■ TASK:
Of the records that follow, copy only the lines from the line containing "La2NiPtO6 & P21/c" to the line containing "La6Hf2Sc & Immm", both included, exactly as written.

Records from a dataset:

Calculated properties

crystal & space group & system & functional & remark & result \\
\hline
ZrTi2Ni9 & R-3m & (0001) surface, 6.2 Å film & HSE06 & doubtful: it includes the strain energy of another functional's geometry & E$_{surf}$ 2.4 J m-2 \\
Ni4CuSe8 & F-43m & (001) surface, 14.8 Å film & PBEsol & - & mean density of states in a window of roughly ±0.2 eV centred on E$_F$ 0.595 states/eV per atom \\
monoclinic ordered GaSe$_{0.5}$S$_{0.5}$ & P2/m, monoclinic & two-dimensional crystal, 1L & r²SCAN+D3(BJ) & - & mean nearest-neighbor separation 2.364 Å; separation of the outermost nuclei along the surface normal 4.823 Å; lattice parameter a 3.678 Å; lattice constant b 6.357 Å \\
TlPO3 & P21/c & (001) surface, 12.1 Å film & HSE12s & - & electron affinity 2.3 eV \\
In8N3As5 & Pmm2 & neutral In vacancy (site 5 of 5), 32-atom cell & r2SCAN & doubtful: the result may have an error that comes from the set-up or the analysis & average outward movement of the atoms coordinating the defect site 0.173 Å \\
tetragonal PdAgZn$_2$ & P4/mmm, tetragonal & Cu at the Pd position, 1 out of 8 & PBEsol & - & energy of substitution 1.0 eV \\
theta-Al$_2$Cu & I4/mcm, tetragonal & Mg at the Cu position, Mg doping level: 6.25% & r2SCAN & doubtful: the k-mesh, or the interpolation on it, may be too coarse & mean density of states in a window of roughly ±0.4 eV centred on E$_F$ 0.323 states/eV per atom \\
tetragonal SrLa$_2$Ag & P4mm, tetragonal & (110) surface, 5.3 Å thick & HSE06 & doubtful & WF 2.5 eV \\
orthorhombic Hf$_4$Zr$_2$GaSb$_2$ & Amm2, orthorhombic & - & r2SCAN & - & atomic volume 21 Å³ per atom \\
orthorhombic V$_3$C & Pnma, orthorhombic & (100) surface, 8.2 Å thick & SevenNet-0 (machine-learned potential) & - & E$_{surf}$ 3.7 J m-2 \\
tetragonal HfNb$_2$VC$_4$ & I4/mmm, tetragonal & (100) surface, 6.6 Å thick & r²SCAN+SOC & - & mean density of states in a window of roughly ±0.2 eV centred on E$_F$ 0.383 states/eV per atom \\
monoclinic wolframite-type CuWO4 & P2/c & (001) surface, 10.0 Å film & r2SCAN & not the ground state & total magnetic moment per atom 0.2 μ_B/atom \\
cubic TiV$_2$Ru & F$\bar{4}$3m, cubic & (110) surface, 10.6 Å thick & vdW-DF-cx & - & WF 4.6 eV \\
La2NiPtO6 & P21/c & neutral O vacancy (site 3 of 3), 40-atom cell & PBEsol+DMFT & - & maximum PM-phase persistent d-shell moment 1.827 μ_B; maximum instantaneous local moment of a d shell 1.885 μ_B \\
La6Hf2Sc & Immm & - & LAK & doubtful: it includes the strain energy of another functional's geometry & ΔH$_{mix}$ relative to La$_2$Sc (Immm) and La$_2$Hf (Immm) -4.093 meV atom⁻¹ \\
fluorite-type PtIn$_2$ & - & Ta at the Pt position, 1 out of 8 & TPSS & - & mean density of states in a window of roughly ±0.4 eV centred on E$_F$ 0.459 states/eV per atom \\
α-ZrI$_2$ & - & two-dimensional crystal, 4-layer slab & LDA & - & electron affinity 3.9 eV \\
cubic Ca$_6$SiGeO$_2$ & Fm$\bar{3}$m, cubic & - & MACE-MPA-0+D3(BJ) (machine-learned potential) & doubtful: the cell and its end members may not have kept one structure & ΔH$_{mix}$ relative to Ca$_3$GeO (Pm$\bar{3}$m) and Ca$_3$SiO (Pm$\bar{3}$m) -3.863 meV atom⁻¹ \\
SrRhCoSi2 & I-4m2 & - & vdW-DF3-opt2 & - & mean density of states in a window of roughly ±0.4 eV centred on E$_F$ 0.453 states/eV per atom \\
orthorhombic V$_3$W$_3$Cr$_2$ & Immm, orthorhombic & (010) surface, 8.5 Å thick & r2SCAN & - & E$_{surf}$ 3.2 J m-2 \\
rhombohedral NaGeP & R3m, rhombohedral & Ca at the Na position, 1 out of 16 & r²SCAN-L & - & calculated largest E$_g$ near the Fermi energy 0.779 eV; calculated HOMO-LUMO gap 0.000 eV \\
CdI2-type ZrTe$_2$ & - & Mo at the Zr position, 1 out of 9 & r²SCAN+rVV10 & - & energy of substitution 3.0 eV \\
Zr2TiN & Immm & - & r²SCAN+SOC & - & E$_f$ -1.1 eV/atom \\
monoclinic Pb$_3$S$_2$Se & P2$_1$/m, monoclinic & - & PBEsol & - & shear modulus (VRH average) 31.83 GPa; E$_{VRH}$ 80.64 GPa; ν$_H$ 0.267; polycrystalline longitudinal elastic wave velocity v$_l$ 3.546 km/s; S-wave velocity of the polycrystalline material 2.000 km/s \\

■ SOLUTION BELOW:
La2NiPtO6 & P21/c & neutral O vacancy (site 3 of 3), 40-atom cell & PBEsol+DMFT & - & maximum PM-phase persistent d-shell moment 1.827 μ_B; maximum instantaneous local moment of a d shell 1.885 μ_B \\
La6Hf2Sc & Immm & - & LAK & doubtful: it includes the strain energy of another functional's geometry & ΔH$_{mix}$ relative to La$_2$Sc (Immm) and La$_2$Hf (Immm) -4.093 meV atom⁻¹ \\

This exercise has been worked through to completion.